## Exercise brief:
Reply with every entry, repeated exactly as given.

Stored items
DFT results

Pd2PtGe in P4/mmm, #123 | HSE06 | calculated band-gap energy 0.0 eV
MnIr3Al2 in P4/mmm, #123 | r2SCAN | reflectance at 450 nm 47 % | reflectance at 550 nm 49 % | reflectance at 633 nm 49 % | reflectance at 650 nm 50 %
SrAu6InSb2 in Cmcm, #63 | r2SCAN | enthalpy of formation -0.3 eV per atom
Mg3Zn in Cmcm, #63 | r2SCAN | incompressibility 47 GPa
YPt3Ga4 in P4/mmm | r2SCAN | bare conduction-electron plasma energy E_p 6.06 eV | lowest bare plasma energy over all polarisations 5.17 eV | lowest bulk plasmon energy 15.00 eV | plasmonic quality factor −ε_1/ε_2 at 633 nm 1.2 | total solar absorptance of an opaque surface 30 % | T_vis of a 10 nm film 41 %
TiNiIrGa in F-43m, #216 | HSE06 | maximum absolute local magnetic moment on Ni (atomic-sphere integration) 1.06 Bohr magnetons | maximum absolute local magnetic moment on Ti (atomic-sphere integration) 0.12 Bohr magnetons
Zr2PtAl in Amm2, #38 | r2SCAN | enthalpy of formation -0.8 eV per atom
BaCa2PdO5 in Immm, #71 | r2SCAN | per-atom electron population of the occupied Ba(5p) states 5.9 | occupied Ba 5p band center relative to the Fermi level -11.23 eV | per-atom electron population of the occupied Pd(4d) states 7.8 | occupied Pd 4d band center relative to the Fermi level -3.99 eV | per-atom electron population of the occupied O(2p) states 5.2 | occupied O 2p band center relative to the Fermi level -2.14 eV
LiRu2B2 in P4/mbm, #127 | r2SCAN | average QTAIM charge of Li 0.83 e | average QTAIM charge of Ru -0.16 e | average QTAIM charge of B -0.25 e
TiNbNi14 in P4/mmm, #123 | r2SCAN | Nb NQCC (absolute value) 4.90 MHz | highest ν_NQR(Nb) 0.816 MHz
Fe3Ir4 in I4/mmm, #139 | r2SCAN | density of states at the Fermi level 0.84 per eV per atom
Mg3(PO4)2·22H2O in P-1 | r²SCAN + SOC | r²SCAN energy gap with spin-orbit interaction 5.62 eV
V5Ga3 in I4/mcm | r2SCAN | per-atom electron population of the occupied V(3d) states 3.9 | occupied V 3d band center relative to the Fermi level -1.45 eV | per-atom electron population of the occupied Ga(4s) states 1.2 | occupied Ga 4s band center relative to the Fermi level -6.99 eV | per-atom electron population of the occupied Ga(4p) states 2.6 | occupied Ga 4p band center relative to the Fermi level -2.82 eV
ScNi4B in P6/mmm, #191 | r2SCAN | reflectance at 450 nm 60 % | reflectance at 550 nm 64 % | reflectance at 633 nm 65 % | reflectance at 650 nm 65 %
Ta2Rh3Zn in P-3m1, #164 | r2SCAN | enthalpy of formation -0.5 eV per atom
La6ON5 in C2/m, #12 | r2SCAN | elastic constant C44 71.3 GPa | elastic constant C55 71.0 GPa | elastic constant C66 69.9 GPa | elastic constant C15 -1.9 GPa | elastic constant C25 1.9 GPa | elastic constant C35 0.0 GPa
Pt2AuZn5 in I4/mmm | r2SCAN | resistivity–mean free path product along the worst axis 12.0 ×10⁻¹⁶ Ω m²
NaBi(CO3)2 in Pmc2_1, #26 | r2SCAN | energy above the convex hull 5 meV atom⁻¹ | cohesive energy 5.16 eV per atom | mass per unit volume 4.95 g/cm³ | energy of formation including the spin-orbit interaction -1.538 eV per atom
TaW4 in I4/m, #87 | r2SCAN | nearest-neighbour spacing d(W–W) 2.75 Å | minimum tantalum–tungsten bond distance d_min 2.78 Å
Rb2PbU3O12 in R-3m, #166 | r²SCAN shifted to the HSE06 gap | long-wavelength index of refraction 2.03 | high-frequency dielectric constant 4.12 | index of refraction at 589 nm 2.13 | birefringence in the long-wavelength limit 0.067 | Δn(589 nm) 0.081 | Abbe's number 13
Cs3Ho3NpS8 in R-3m | r²SCAN+rVV10 | electron mass m* in the basal (ab) plane 2.4 m0
Pu3Sb in Pm-3m, #221 | r²SCAN+rVV10 | magnetic moment at the Pu site 5.63 Bohr magnetons | magnetic moment at the Sb site -0.18 Bohr magnetons
Ca3AuAl3Si2 in P-62m, #189 | r2SCAN | resistivity–mean free path product along the worst axis 112 ×10⁻¹⁶ Ω m²
AgAl3(BO3)4 in R32 | r2SCAN | density of states at the Fermi level 0.11 per eV per atom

## Finished task:
DFT results

Pd2PtGe in P4/mmm, #123 | HSE06 | calculated band-gap energy 0.0 eV
MnIr3Al2 in P4/mmm, #123 | r2SCAN | reflectance at 450 nm 47 % | reflectance at 550 nm 49 % | reflectance at 633 nm 49 % | reflectance at 650 nm 50 %
SrAu6InSb2 in Cmcm, #63 | r2SCAN | enthalpy of formation -0.3 eV per atom
Mg3Zn in Cmcm, #63 | r2SCAN | incompressibility 47 GPa
YPt3Ga4 in P4/mmm | r2SCAN | bare conduction-electron plasma energy E_p 6.06 eV | lowest bare plasma energy over all polarisations 5.17 eV | lowest bulk plasmon energy 15.00 eV | plasmonic quality factor −ε_1/ε_2 at 633 nm 1.2 | total solar absorptance of an opaque surface 30 % | T_vis of a 10 nm film 41 %
TiNiIrGa in F-43m, #216 | HSE06 | maximum absolute local magnetic moment on Ni (atomic-sphere integration) 1.06 Bohr magnetons | maximum absolute local magnetic moment on Ti (atomic-sphere integration) 0.12 Bohr magnetons
Zr2PtAl in Amm2, #38 | r2SCAN | enthalpy of formation -0.8 eV per atom
BaCa2PdO5 in Immm, #71 | r2SCAN | per-atom electron population of the occupied Ba(5p) states 5.9 | occupied Ba 5p band center relative to the Fermi level -11.23 eV | per-atom electron population of the occupied Pd(4d) states 7.8 | occupied Pd 4d band center relative to the Fermi level -3.99 eV | per-atom electron population of the occupied O(2p) states 5.2 | occupied O 2p band center relative to the Fermi level -2.14 eV
LiRu2B2 in P4/mbm, #127 | r2SCAN | average QTAIM charge of Li 0.83 e | average QTAIM charge of Ru -0.16 e | average QTAIM charge of B -0.25 e
TiNbNi14 in P4/mmm, #123 | r2SCAN | Nb NQCC (absolute value) 4.90 MHz | highest ν_NQR(Nb) 0.816 MHz
Fe3Ir4 in I4/mmm, #139 | r2SCAN | density of states at the Fermi level 0.84 per eV per atom
Mg3(PO4)2·22H2O in P-1 | r²SCAN + SOC | r²SCAN energy gap with spin-orbit interaction 5.62 eV
V5Ga3 in I4/mcm | r2SCAN | per-atom electron population of the occupied V(3d) states 3.9 | occupied V 3d band center relative to the Fermi level -1.45 eV | per-atom electron population of the occupied Ga(4s) states 1.2 | occupied Ga 4s band center relative to the Fermi level -6.99 eV | per-atom electron population of the occupied Ga(4p) states 2.6 | occupied Ga 4p band center relative to the Fermi level -2.82 eV
ScNi4B in P6/mmm, #191 | r2SCAN | reflectance at 450 nm 60 % | reflectance at 550 nm 64 % | reflectance at 633 nm 65 % | reflectance at 650 nm 65 %
Ta2Rh3Zn in P-3m1, #164 | r2SCAN | enthalpy of formation -0.5 eV per atom
La6ON5 in C2/m, #12 | r2SCAN | elastic constant C44 71.3 GPa | elastic constant C55 71.0 GPa | elastic constant C66 69.9 GPa | elastic constant C15 -1.9 GPa | elastic constant C25 1.9 GPa | elastic constant C35 0.0 GPa
Pt2AuZn5 in I4/mmm | r2SCAN | resistivity–mean free path product along the worst axis 12.0 ×10⁻¹⁶ Ω m²
NaBi(CO3)2 in Pmc2_1, #26 | r2SCAN | energy above the convex hull 5 meV atom⁻¹ | cohesive energy 5.16 eV per atom | mass per unit volume 4.95 g/cm³ | energy of formation including the spin-orbit interaction -1.538 eV per atom
TaW4 in I4/m, #87 | r2SCAN | nearest-neighbour spacing d(W–W) 2.75 Å | minimum tantalum–tungsten bond distance d_min 2.78 Å
Rb2PbU3O12 in R-3m, #166 | r²SCAN shifted to the HSE06 gap | long-wavelength index of refraction 2.03 | high-frequency dielectric constant 4.12 | index of refraction at 589 nm 2.13 | birefringence in the long-wavelength limit 0.067 | Δn(589 nm) 0.081 | Abbe's number 13
Cs3Ho3NpS8 in R-3m | r²SCAN+rVV10 | electron mass m* in the basal (ab) plane 2.4 m0
Pu3Sb in Pm-3m, #221 | r²SCAN+rVV10 | magnetic moment at the Pu site 5.63 Bohr magnetons | magnetic moment at the Sb site -0.18 Bohr magnetons
Ca3AuAl3Si2 in P-62m, #189 | r2SCAN | resistivity–mean free path product along the worst axis 112 ×10⁻¹⁶ Ω m²
AgAl3(BO3)4 in R32 | r2SCAN | density of states at the Fermi level 0.11 per eV per atom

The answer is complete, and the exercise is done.